# Task statement
Look through the data below for the line with "Cu -5.724 7.715 12.334", and transcribe it exactly together with each line after it up to and including the line with "Cu -3.682 8.89 16.681". Give nothing else.

# Data to use
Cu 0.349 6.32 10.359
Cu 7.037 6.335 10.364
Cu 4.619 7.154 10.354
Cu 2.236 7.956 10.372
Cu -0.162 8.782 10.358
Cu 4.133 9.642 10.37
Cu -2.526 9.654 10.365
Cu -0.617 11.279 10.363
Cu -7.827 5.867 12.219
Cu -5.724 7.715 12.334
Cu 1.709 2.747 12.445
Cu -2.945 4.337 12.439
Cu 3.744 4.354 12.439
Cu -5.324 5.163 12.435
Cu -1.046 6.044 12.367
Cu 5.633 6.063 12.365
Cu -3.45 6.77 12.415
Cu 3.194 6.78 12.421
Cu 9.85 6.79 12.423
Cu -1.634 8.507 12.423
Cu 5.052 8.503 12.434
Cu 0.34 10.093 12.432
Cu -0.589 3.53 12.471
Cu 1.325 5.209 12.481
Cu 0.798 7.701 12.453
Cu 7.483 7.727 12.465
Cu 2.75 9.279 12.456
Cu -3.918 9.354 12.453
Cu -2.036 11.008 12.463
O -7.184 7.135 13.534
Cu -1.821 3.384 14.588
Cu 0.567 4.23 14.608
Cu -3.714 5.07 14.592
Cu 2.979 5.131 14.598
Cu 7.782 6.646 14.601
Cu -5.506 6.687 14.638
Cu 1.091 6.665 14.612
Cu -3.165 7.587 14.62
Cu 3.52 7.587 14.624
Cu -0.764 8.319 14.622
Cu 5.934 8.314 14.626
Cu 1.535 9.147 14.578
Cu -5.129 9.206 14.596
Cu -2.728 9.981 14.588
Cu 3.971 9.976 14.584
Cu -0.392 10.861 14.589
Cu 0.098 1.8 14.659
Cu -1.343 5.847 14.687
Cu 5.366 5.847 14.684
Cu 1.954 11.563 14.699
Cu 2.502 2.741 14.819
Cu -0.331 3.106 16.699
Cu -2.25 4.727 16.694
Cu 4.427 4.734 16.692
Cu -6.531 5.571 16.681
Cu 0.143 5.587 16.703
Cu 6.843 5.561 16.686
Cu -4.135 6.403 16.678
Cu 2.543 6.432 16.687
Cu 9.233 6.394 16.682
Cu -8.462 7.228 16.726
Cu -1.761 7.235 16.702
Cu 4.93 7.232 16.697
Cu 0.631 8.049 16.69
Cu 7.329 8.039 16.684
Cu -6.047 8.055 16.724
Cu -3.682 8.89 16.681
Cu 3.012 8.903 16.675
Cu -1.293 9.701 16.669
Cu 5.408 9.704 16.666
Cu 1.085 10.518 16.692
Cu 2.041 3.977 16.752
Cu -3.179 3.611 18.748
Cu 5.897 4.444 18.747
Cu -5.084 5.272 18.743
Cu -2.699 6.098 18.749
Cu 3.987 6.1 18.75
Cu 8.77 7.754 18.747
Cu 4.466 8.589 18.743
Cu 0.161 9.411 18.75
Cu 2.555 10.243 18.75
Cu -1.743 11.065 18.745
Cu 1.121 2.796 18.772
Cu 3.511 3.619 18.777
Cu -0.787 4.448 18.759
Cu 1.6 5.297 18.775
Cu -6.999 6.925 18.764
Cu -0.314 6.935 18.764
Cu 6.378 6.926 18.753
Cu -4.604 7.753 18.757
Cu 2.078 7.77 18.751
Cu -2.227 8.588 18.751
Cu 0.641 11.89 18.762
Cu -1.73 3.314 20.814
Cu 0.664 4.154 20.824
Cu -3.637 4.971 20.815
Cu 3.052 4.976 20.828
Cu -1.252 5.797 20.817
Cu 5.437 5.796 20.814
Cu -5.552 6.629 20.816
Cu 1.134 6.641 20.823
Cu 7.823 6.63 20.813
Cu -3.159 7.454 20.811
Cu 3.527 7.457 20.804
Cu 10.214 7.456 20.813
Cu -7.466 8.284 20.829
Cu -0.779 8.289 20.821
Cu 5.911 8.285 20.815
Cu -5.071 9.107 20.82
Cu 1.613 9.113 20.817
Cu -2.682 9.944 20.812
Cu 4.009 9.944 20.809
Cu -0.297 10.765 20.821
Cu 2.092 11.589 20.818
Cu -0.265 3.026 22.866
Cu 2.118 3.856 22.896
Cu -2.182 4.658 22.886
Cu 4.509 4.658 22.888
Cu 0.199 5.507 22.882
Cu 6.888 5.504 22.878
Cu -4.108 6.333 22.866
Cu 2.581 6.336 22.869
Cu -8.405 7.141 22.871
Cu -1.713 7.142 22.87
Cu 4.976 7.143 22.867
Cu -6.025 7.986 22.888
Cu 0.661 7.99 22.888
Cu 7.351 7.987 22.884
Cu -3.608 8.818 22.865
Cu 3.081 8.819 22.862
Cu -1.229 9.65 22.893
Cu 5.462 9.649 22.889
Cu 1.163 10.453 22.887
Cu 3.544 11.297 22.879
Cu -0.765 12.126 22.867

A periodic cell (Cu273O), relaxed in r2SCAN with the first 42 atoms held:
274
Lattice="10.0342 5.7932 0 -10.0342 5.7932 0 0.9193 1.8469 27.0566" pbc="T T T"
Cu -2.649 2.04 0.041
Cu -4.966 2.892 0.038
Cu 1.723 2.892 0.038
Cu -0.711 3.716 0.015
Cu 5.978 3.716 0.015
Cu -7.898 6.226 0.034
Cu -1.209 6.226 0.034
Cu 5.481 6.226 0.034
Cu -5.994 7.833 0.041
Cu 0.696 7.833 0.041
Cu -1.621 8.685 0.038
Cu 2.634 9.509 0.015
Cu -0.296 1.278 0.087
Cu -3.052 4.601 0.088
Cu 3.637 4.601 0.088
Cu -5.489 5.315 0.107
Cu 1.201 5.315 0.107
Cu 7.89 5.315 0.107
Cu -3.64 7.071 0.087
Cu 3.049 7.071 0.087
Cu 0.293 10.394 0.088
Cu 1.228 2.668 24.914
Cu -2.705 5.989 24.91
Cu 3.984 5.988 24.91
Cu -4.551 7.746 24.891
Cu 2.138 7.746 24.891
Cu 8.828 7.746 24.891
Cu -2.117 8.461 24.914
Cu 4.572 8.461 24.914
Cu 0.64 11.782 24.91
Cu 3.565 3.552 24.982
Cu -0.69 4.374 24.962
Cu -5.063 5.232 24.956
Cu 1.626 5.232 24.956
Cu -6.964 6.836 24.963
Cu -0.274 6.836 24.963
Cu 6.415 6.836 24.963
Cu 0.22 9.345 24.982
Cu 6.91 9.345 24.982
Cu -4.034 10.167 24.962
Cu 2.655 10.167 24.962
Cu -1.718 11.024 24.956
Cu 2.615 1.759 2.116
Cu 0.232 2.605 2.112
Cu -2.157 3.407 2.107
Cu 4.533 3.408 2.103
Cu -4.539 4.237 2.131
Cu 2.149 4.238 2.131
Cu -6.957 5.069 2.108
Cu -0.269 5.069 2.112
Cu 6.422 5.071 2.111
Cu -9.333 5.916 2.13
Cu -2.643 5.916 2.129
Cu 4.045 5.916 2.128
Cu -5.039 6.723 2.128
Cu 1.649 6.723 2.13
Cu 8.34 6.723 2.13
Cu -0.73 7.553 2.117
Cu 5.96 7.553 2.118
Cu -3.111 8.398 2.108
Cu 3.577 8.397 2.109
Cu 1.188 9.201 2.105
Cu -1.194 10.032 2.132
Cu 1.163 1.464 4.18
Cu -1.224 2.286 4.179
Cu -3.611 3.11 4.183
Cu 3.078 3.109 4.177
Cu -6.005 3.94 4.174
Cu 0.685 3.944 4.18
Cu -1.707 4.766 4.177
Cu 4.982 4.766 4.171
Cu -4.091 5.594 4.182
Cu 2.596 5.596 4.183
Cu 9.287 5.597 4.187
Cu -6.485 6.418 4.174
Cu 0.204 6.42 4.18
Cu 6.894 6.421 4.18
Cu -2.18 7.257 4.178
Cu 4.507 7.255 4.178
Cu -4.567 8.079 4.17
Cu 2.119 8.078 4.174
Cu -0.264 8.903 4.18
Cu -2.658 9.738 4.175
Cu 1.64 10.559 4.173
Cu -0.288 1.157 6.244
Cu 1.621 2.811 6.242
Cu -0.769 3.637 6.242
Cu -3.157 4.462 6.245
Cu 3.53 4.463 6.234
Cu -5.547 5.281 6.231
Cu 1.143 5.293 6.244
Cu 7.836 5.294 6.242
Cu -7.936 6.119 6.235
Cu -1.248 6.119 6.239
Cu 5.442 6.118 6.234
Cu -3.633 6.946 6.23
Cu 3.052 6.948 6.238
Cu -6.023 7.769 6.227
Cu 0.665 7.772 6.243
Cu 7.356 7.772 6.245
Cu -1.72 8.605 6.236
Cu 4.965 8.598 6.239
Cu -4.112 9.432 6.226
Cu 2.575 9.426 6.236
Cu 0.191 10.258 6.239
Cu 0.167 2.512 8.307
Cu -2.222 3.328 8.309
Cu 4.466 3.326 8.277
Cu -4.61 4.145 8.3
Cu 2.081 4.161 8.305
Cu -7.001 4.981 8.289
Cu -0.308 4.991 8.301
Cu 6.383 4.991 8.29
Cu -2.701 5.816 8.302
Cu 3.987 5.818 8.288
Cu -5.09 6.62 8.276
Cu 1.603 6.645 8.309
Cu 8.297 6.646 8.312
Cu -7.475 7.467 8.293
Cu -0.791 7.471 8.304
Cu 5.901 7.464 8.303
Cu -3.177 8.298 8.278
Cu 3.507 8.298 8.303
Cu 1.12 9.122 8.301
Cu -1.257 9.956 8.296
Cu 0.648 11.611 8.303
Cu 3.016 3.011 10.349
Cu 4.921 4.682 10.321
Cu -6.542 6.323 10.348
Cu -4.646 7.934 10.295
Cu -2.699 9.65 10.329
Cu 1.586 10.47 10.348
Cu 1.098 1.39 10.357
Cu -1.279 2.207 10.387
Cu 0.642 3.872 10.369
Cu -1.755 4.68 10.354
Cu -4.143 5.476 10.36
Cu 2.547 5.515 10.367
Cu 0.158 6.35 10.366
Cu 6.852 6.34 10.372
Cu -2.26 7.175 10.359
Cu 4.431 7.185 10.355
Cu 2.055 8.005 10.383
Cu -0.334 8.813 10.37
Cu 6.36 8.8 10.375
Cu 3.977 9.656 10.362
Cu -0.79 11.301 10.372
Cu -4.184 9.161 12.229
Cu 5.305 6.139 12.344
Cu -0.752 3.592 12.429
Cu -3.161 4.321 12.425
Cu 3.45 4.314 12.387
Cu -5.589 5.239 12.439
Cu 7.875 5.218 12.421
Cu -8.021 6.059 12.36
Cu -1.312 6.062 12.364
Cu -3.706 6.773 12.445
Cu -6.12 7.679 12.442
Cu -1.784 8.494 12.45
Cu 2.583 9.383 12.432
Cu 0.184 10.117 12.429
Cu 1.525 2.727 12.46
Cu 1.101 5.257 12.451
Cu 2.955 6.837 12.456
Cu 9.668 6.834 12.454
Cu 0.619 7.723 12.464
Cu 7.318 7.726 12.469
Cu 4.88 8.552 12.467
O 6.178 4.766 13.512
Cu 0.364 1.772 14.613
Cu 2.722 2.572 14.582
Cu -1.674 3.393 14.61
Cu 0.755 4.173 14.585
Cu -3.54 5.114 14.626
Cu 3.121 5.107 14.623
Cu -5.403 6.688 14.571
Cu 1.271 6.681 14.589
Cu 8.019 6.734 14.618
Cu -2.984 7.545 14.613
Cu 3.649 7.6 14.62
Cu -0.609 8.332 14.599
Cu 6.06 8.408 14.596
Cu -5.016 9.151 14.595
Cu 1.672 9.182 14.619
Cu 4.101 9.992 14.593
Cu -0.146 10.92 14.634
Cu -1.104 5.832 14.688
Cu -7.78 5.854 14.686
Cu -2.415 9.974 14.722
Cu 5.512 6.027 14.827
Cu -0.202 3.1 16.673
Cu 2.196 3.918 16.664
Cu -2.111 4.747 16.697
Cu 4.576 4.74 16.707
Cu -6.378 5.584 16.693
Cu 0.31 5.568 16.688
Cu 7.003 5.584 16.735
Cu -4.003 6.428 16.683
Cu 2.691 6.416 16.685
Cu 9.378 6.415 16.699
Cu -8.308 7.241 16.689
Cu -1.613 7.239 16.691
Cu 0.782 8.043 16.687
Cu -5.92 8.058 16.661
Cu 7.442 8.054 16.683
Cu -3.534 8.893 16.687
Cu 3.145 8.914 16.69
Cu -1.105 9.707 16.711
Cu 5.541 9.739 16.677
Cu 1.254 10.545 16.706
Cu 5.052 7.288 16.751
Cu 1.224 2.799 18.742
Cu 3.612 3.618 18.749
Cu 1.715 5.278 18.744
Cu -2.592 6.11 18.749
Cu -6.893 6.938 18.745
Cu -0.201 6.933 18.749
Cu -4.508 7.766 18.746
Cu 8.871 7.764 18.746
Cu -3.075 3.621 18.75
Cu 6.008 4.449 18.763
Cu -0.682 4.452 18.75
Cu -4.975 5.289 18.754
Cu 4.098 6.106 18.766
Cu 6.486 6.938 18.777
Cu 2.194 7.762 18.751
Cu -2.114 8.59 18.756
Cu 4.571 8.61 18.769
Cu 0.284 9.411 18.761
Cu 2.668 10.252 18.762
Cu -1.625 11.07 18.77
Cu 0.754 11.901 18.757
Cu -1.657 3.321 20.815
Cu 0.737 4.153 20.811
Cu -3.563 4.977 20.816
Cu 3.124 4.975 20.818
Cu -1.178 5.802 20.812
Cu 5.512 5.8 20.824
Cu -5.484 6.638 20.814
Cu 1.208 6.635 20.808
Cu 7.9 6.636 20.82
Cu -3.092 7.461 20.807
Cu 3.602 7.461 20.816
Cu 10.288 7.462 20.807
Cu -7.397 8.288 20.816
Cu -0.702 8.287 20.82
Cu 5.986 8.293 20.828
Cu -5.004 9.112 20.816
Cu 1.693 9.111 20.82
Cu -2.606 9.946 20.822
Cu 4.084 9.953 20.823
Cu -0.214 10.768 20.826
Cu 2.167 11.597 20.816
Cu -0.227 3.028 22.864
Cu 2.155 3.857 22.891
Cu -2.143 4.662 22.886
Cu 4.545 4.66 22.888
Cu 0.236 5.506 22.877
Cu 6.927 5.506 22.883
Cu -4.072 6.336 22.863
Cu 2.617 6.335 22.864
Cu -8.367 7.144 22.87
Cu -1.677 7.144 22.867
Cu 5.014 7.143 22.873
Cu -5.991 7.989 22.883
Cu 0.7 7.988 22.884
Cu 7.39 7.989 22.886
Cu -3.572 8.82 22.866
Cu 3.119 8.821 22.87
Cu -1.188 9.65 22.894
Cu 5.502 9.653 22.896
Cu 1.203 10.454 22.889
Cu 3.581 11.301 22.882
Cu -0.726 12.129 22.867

# Answer to this exercise
Cu -5.724 7.715 12.334
Cu 1.709 2.747 12.445
Cu -2.945 4.337 12.439
Cu 3.744 4.354 12.439
Cu -5.324 5.163 12.435
Cu -1.046 6.044 12.367
Cu 5.633 6.063 12.365
Cu -3.45 6.77 12.415
Cu 3.194 6.78 12.421
Cu 9.85 6.79 12.423
Cu -1.634 8.507 12.423
Cu 5.052 8.503 12.434
Cu 0.34 10.093 12.432
Cu -0.589 3.53 12.471
Cu 1.325 5.209 12.481
Cu 0.798 7.701 12.453
Cu 7.483 7.727 12.465
Cu 2.75 9.279 12.456
Cu -3.918 9.354 12.453
Cu -2.036 11.008 12.463
O -7.184 7.135 13.534
Cu -1.821 3.384 14.588
Cu 0.567 4.23 14.608
Cu -3.714 5.07 14.592
Cu 2.979 5.131 14.598
Cu 7.782 6.646 14.601
Cu -5.506 6.687 14.638
Cu 1.091 6.665 14.612
Cu -3.165 7.587 14.62
Cu 3.52 7.587 14.624
Cu -0.764 8.319 14.622
Cu 5.934 8.314 14.626
Cu 1.535 9.147 14.578
Cu -5.129 9.206 14.596
Cu -2.728 9.981 14.588
Cu 3.971 9.976 14.584
Cu -0.392 10.861 14.589
Cu 0.098 1.8 14.659
Cu -1.343 5.847 14.687
Cu 5.366 5.847 14.684
Cu 1.954 11.563 14.699
Cu 2.502 2.741 14.819
Cu -0.331 3.106 16.699
Cu -2.25 4.727 16.694
Cu 4.427 4.734 16.692
Cu -6.531 5.571 16.681
Cu 0.143 5.587 16.703
Cu 6.843 5.561 16.686
Cu -4.135 6.403 16.678
Cu 2.543 6.432 16.687
Cu 9.233 6.394 16.682
Cu -8.462 7.228 16.726
Cu -1.761 7.235 16.702
Cu 4.93 7.232 16.697
Cu 0.631 8.049 16.69
Cu 7.329 8.039 16.684
Cu -6.047 8.055 16.724
Cu -3.682 8.89 16.681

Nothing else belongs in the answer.